- **YOUR INSTRUCTIONS**:
Your task is to copy the stretch of lines in the records below that begins with the line containing "Answer: median phonon MFP for thermal transport 43" and ends with the line containing "Answer: median phonon MFP for thermal transport 33", exactly as written, with nothing added.

*** RECORD EXTRACTS ***

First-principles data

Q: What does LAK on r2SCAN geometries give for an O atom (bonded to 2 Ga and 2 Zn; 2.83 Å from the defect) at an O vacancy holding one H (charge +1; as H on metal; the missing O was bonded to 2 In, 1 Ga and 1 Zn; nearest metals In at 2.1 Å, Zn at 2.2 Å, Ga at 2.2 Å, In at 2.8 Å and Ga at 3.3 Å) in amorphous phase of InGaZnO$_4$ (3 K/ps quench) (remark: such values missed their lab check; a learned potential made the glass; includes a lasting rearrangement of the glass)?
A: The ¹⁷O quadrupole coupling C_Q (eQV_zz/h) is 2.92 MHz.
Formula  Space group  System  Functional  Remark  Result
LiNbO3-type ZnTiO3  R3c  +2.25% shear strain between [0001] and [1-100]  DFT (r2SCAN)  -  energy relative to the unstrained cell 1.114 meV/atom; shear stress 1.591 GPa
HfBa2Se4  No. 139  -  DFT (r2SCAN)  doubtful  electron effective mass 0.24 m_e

*** End of RECORD EXTRACTS ***
*** RECORD EXTRACTS ***

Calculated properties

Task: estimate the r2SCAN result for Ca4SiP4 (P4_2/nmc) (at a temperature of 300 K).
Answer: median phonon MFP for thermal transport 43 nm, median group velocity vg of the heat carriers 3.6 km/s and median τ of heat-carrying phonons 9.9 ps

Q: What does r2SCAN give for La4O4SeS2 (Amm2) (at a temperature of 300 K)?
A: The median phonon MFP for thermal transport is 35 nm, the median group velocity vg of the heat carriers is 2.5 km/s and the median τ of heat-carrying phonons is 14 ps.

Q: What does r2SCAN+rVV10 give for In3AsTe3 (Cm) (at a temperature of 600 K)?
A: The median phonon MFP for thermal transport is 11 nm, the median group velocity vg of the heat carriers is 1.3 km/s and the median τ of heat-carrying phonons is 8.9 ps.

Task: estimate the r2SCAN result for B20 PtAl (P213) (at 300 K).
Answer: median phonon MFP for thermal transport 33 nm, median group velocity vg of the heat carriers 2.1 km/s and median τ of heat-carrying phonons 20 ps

*** End of RECORD EXTRACTS ***
*** RECORD EXTRACTS ***

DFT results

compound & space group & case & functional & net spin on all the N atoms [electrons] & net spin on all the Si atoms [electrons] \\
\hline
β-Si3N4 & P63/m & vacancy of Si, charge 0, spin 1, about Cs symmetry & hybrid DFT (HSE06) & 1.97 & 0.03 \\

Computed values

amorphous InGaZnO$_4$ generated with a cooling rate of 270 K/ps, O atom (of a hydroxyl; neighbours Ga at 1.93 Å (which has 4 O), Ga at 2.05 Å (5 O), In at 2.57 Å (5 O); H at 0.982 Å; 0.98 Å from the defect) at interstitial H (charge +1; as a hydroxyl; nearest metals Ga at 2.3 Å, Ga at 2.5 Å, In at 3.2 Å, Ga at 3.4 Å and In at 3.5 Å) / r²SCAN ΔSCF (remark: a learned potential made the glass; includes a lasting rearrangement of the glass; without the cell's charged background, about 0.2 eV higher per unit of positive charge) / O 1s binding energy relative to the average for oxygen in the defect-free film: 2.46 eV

*** End of RECORD EXTRACTS ***

- **RESULT OF THIS TASK**:
Answer: median phonon MFP for thermal transport 43 nm, median group velocity vg of the heat carriers 3.6 km/s and median τ of heat-carrying phonons 9.9 ps

Q: What does r2SCAN give for La4O4SeS2 (Amm2) (at a temperature of 300 K)?
A: The median phonon MFP for thermal transport is 35 nm, the median group velocity vg of the heat carriers is 2.5 km/s and the median τ of heat-carrying phonons is 14 ps.

Q: What does r2SCAN+rVV10 give for In3AsTe3 (Cm) (at a temperature of 600 K)?
A: The median phonon MFP for thermal transport is 11 nm, the median group velocity vg of the heat carriers is 1.3 km/s and the median τ of heat-carrying phonons is 8.9 ps.

Task: estimate the r2SCAN result for B20 PtAl (P213) (at 300 K).
Answer: median phonon MFP for thermal transport 33 nm, median group velocity vg of the heat carriers 2.1 km/s and median τ of heat-carrying phonons 20 ps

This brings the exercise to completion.